--- TASK ITEM ---
From the data underneath, reproduce exactly the stretch that begins at the line with "HSE06 predicts that" and ends after the line with "ωB97X-D3(BJ) gives gaseous".

(Beginning of THE DATA)

r2SCAN gives an O atom (bonded to 2 Ga and 1 Zn; to 2 Ga and 2 Zn without the defect; 2.88 Å from the defect) at an O vacancy holding one H (charge +1; as H on metal; the missing O was bonded to 2 Ga and 1 Zn; nearest metals Ga at 1.8 Å, Zn at 2.2 Å, Ga at 2.8 Å, Ga at 3.1 Å and Ga at 3.3 Å) in amorphous Ga-Zn-O with Ga:Zn = 2:1 (remark: such values missed their lab check; a learned potential made the glass) a ¹⁷O quadrupole coupling constant (C_Q) of 4.18 MHz and an electric field gradient asymmetry parameter of 0.75.

binary-encounter-Bethe (BEB) theory on Hartree-Fock orbitals with an ωB97M-V threshold gives gaseous InMe(OMe)2 (name: dimethoxo(methyl)indium) (remark: not checked against measurements) a total ionisation cross section σ_ion for 70 eV electrons of 15.3 Å², a total ionisation cross section σ_ion for 100 eV electrons of 15.3 Å², a total ionisation cross section σ_ion for 200 eV electrons of 12.8 Å², a total ionisation cross section σ_ion for 500 eV electrons of 7.84 Å² and a total ionisation cross section σ_ion for 1000 eV electrons of 4.85 Å².

ωB97M-V//r2SCAN+rVV10 gives the reaction O-H* + PH2(tBu) → O-PH(tBu)* + H2 (PH2(tBu) = (tert-butyl)phosphine) on amorphous SiO2 with 4.1 OH per nm² (1.45 nm² cell) (remark: not checked against measurements; one patch of a glass that a learned potential made; the slab has a lower form) an E(adsorbed products) − E(separated reactants) of -0.45 eV, an energy of the separated products relative to the separated reactants of -0.38 eV and a gaseous product desorption energy of 0.07 eV.

LDA gives Sc-doped wurtzite GaN with Sc on 33.3% of cation sites ((0001) film, ε_xx = ε_yy = +1%, single SQS cell (Ga32Sc16N48)) (remark: not checked against measurements) an a-axis length of 3.302 Å and a unit-cell parameter c of 5.081 Å.

scalar-relativistic r2SCAN gives a two-atom system of uncharged Si and La in free space (lowest unrestricted SCF solution located) (remark: spin-contaminated, so the true ground state's may differ) a number of excess majority-spin electrons at a distance of 0.25 Å of 3 and a number of excess majority-spin electrons at a distance of 0.3 Å of 3.

ωB97X-D3(BJ) predicts that gaseous AlMe2(iPr)⁻ (doublet, anion of: isopropyldimethylaluminium) (remark: the ion is at best metastable) has a charge on the Al atom from Hirshfeld population analysis (HPA) of 0.10 e, a net Hirshfeld charge of each methyl (CH3) ligand of -0.35 e, a Hirshfeld charge of the iPr ligand of -0.41 e, a Hirshfeld atomic spin population of aluminum of 0.72, a spin population (Hirshfeld) of each Me ligand of 0.08 and a Hirshfeld spin population on the isopropyl ligand of 0.12.

r2SCAN gives nitrogen-doped Si3Ge (P-4m2) with [N_Si] = 1.5×10²¹ cm⁻³ (4.17% of that sublattice) (ordered alloy, periodic array of neutral dopants, site beside 4 Si, at the undoped r2SCAN lattice, site symmetry m, no spin-orbit coupling) (remark: not checked against measurements; another form is close in energy, and other methods may prefer it) an energy of the conduction valley at 0.33 of the way from Γ to Z relative to the band edge (undoped host) of 0.189 eV and a change on doping in the energy of the conduction valley at 0.33 of the way from Γ to Z relative to the band edge of -0.018 eV.

a collision-limit estimate on PBE0-D3(BJ) with Lindemann falloff predicts that the gas-phase reaction ZrI4 → ZrI3 + I (remark: not checked against measurements) has a decadic logarithm of the maximum rate coefficient in s⁻¹ at 300 °C in 100 Pa of N2 of -13.4.

PBEsol on r2SCAN geometries gives interstitially incorporated Ru in amorphous HfO2 (E_F at midgap) (remark: not checked against measurements; a learned potential made the glass) an equilibrium charge state of 2 e.

RPBE//rev-vdW-DF2 gives Si-terminated HfSi(210) (unit cell with b < c < a) with an adsorbed layer of OH (lateral cell area: 1.07 nm²) (remark: not checked against measurements; lies above a mixture of thinner and denser layers in rev-vdW-DF2) an integral formation energy per adsorbate at 5.6 nm⁻², H2O(g)/H2(g) references of -0.74 eV and an integral formation energy per adsorbate at 11.2 nm⁻², H2O(g)/H2(g) references of -0.46 eV.

self-consistent HSE06 on r2SCAN+rVV10 geometries gives a wurtzite-type Al0.67Sc0.33N(0001) capacitor with Ta-terminated TaC(111) electrodes at zero bias (8-cation-layer film, minority cations ordered in zigzag chains, NaCl-type TaC electrodes strained to the film's lattice, monodomain, sharp interfaces) (remark: the same calculation in HSE06 missed its lab check; carriers spilled into the film in r2SCAN+rVV10, so barriers and fields reflect a pinned band edge, not the interface; a hybrid is unreliable in the metal) a φ_Bn at the interface where P points from the electrode into the film of 1.28 eV, a Φ_n (P pointing toward the interface) of -0.14 eV, a p-type SBH (polarization away from the interface) of 2.55 eV and a hole Schottky barrier height with polarization pointing toward the interface of 3.97 eV.

RPBE-D3//r2SCAN+rVV10 predicts that aniline adsorbed on bare Cu2O(111) (non-dissociative adsorption, θ = 0.81 nm⁻²) has an E_slab+ads − E_slab − E_ads,free of -1.81 eV.

HSE06 on r2SCAN geometries predicts that a Ga atom (bonded to 4 O at 1.84 to 1.95 Å) in low-density amorphous InGaZnO4 (4.75 g/cm³) (quenched sample no. 5, free of defects) (remark: such values missed their lab check; a learned potential made the glass) has a C_Q (e²qQ/h) of ⁷¹Ga of 36.6 MHz.

PBEsol on r2SCAN geometries gives the model's only O atom bonded to three W in the amorphous Al2O3 in a stack of sandwich of non-crystalline Al2O3 between tungsten (110) slabs enriched in oxygen by 6.2 atoms per nm² (remark: atoms' shifts narrowly missed their lab check; one small model of the interface; the stack has a lower, rebuilt form; the shift's zero is unsure by a few tenths of an eV) an initial-state O 1s binding-energy shift (relative to the mean line 3 to 5.5 Å from the metal in the amorphous Al2O3) of 0.73 eV.

PBEsol gives strontium-doped Hf0.5Zr0.5O2 in the polar Pca2_1 phase, Sr on 6.25% of cation sites with compensating V_O on 3.12% of O sites (one Hf15Zr15Sr2O62 quasi-random supercell as a single-domain (111) film, equibiaxial strain of +2%, Voigt axes set with 1 on the long axis and 3 on the polarization vector counted from the fluorite structure) (remark: not checked against measurements; the polar phase is strongly distorted; the atoms moved further after the cell was relaxed, which leaves some stress) a clamped-film piezoelectric coefficient d33,f along the film normal of 3.10 pm/V.

HSE06 predicts that O on As's site in cubic BAs in F-43m (remark: this method missed its lab check) has a highest stable charge q of 1 e and a lowest stable charge state of -1 e.

PW6B95-D3(BJ)//ωB97X-D3(BJ) predicts that the gas-phase reaction HfCpCl3 + SiH(OSiH3)3 → Hf(Si(OSiH3)3)CpCl2 + HCl (second reactant: a molecular model of a hydride; surface modeled: silica) (remark: not checked against measurements; the saddle lies below the separated products; another of the model's groups binds in the highest saddle, which may lie too low) has an enthalpy of activation at 298 K (singlet pathway, from separated reactants) of 183.7 kJ/mol.

ωB97X-D3(BJ) gives gaseous W(CO)(N2)⁻ (doublet, anion of: carbonyl(dinitrogen)tungsten) a charge on the W atom from Hirshfeld population analysis (HPA) of -0.30 e, a net Hirshfeld charge on coordinated CO of -0.45 e, a Hirshfeld charge on the dinitrogen ligand of -0.25 e, a Hirshfeld atomic spin population of tungsten of 0.66, an integrated spin density on the CO ligand (Hirshfeld partitioning) of -0.03 and a Hirshfeld spin population on the dinitrogen ligand of 0.36.

transition-state theory on HSE06-D3(BJ)//r2SCAN+rVV10 predicts that the reaction SiH2CH3* → SiH* + CH4(g) (elimination from an adsorbed fragment; the group's CH3 leaves with one of its own H atoms) at two bonded surface atoms (Ge-SiH2CH3 and Ge-H) on H/Si(110) surface, H-covered everywhere but the reaction site (lateral cell area of 1.25 nm²) (remark: not checked against measurements) has a log10(k/s⁻¹) from the start of the reaction path at 400 °C of -7.3, a log10(k/s⁻¹) from the start of the reaction path at 600 °C of -2.5, a log10(k/s⁻¹) from the start of the reaction path at 800 °C of 0.6 and a log10(k/s⁻¹) from the start of the reaction path at 1000 °C of 2.6.

r2SCAN-D4/SMD//B3LYP-D4 gives aqueous-phase scission of the silicon–oxygen bond in Si(OH)3-OSiH3 (a molecular model for SiO2) by HF (1 further explicit water, etchant at 1 mol/L, associative path) (remark: this method missed its lab check) a Gibbs energy of activation at 25 °C taken as the largest increase from the reactants or any preceding minimum of 65.0 kJ/mol and a base-10 logarithm of the per-bond Eyring rate in s⁻¹ at 25 °C and an etchant concentration of 1 mol L⁻¹ of 1.4.

r2SCAN+rVV10 gives a surface Al atom (bonded to 5 O, and to N of the adsorbate; 1.9 Å below the adsorbate-free surface's top heavy atom) beside intact adsorbed HNEtMe on Al2O3 (amorphous, 7.2 surface OH per nm²) (adsorbed at a surface density of 0.90 × 10¹⁴ per cm²) (remark: one small patch, and a learned potential made the glass; the surface is metastable, as it has a lower form) a minimum bond distance r_min(Al–O) of 1.83 Å, an Al-O bond length (max) of 2.15 Å and an Al–N(ads) bond length of 2.04 Å.

PBEsol on r2SCAN+rVV10 geometries predicts that rutile TiO2 with 1 Sn for Ti in 8 formula units ((110) film clamped to the lattice of MoO2, space group Cm, the ideal rutile cell's axes a ≤ b) (remark: not checked against measurements) has an avg. Ti Born effective charge (BEC, aa component) of 5.36 e, a bb component of the Born effective charge tensor averaged over Ti sites of 5.36 e, a mean Z*_cc(Ti) of 7.09 e, an avg. Sn Born effective charge (BEC, aa component) of 4.58 e, a bb component of the Born effective charge tensor averaged over Sn sites of 4.58 e and a mean Z*_cc(Sn) of 5.02 e.

DD-r2SCAN predicts that a V_O center in sinoite (Si2N2O) (spin state with total moment 1 μB for defect charge -1 and 0 μB for defect charge -2) has a configuration-coordinate difference ΔQ between the q = -1 and q = -2 equilibrium geometries of 2.53 amu^½ Å and a largest shift in atomic position between the relaxed -1 and -2 charge states of 0.29 Å.

rev-vdW-DF2 predicts that Ru(chd) adsorbed on Ru(0001) precovered with 7.5 CO per nm² (1.59 nm² cell, chd: 1,3-cyclohexadiene) (remark: this method missed its lab check on clean surfaces; the clean surface's cell may differ in width) has an adsorption energy difference from the bare surface (positive if weaker) of 0.18 eV.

(End of THE DATA)

--- REPLY TO THE EXERCISE ---
HSE06 predicts that O on As's site in cubic BAs in F-43m (remark: this method missed its lab check) has a highest stable charge q of 1 e and a lowest stable charge state of -1 e.

PW6B95-D3(BJ)//ωB97X-D3(BJ) predicts that the gas-phase reaction HfCpCl3 + SiH(OSiH3)3 → Hf(Si(OSiH3)3)CpCl2 + HCl (second reactant: a molecular model of a hydride; surface modeled: silica) (remark: not checked against measurements; the saddle lies below the separated products; another of the model's groups binds in the highest saddle, which may lie too low) has an enthalpy of activation at 298 K (singlet pathway, from separated reactants) of 183.7 kJ/mol.

ωB97X-D3(BJ) gives gaseous W(CO)(N2)⁻ (doublet, anion of: carbonyl(dinitrogen)tungsten) a charge on the W atom from Hirshfeld population analysis (HPA) of -0.30 e, a net Hirshfeld charge on coordinated CO of -0.45 e, a Hirshfeld charge on the dinitrogen ligand of -0.25 e, a Hirshfeld atomic spin population of tungsten of 0.66, an integrated spin density on the CO ligand (Hirshfeld partitioning) of -0.03 and a Hirshfeld spin population on the dinitrogen ligand of 0.36.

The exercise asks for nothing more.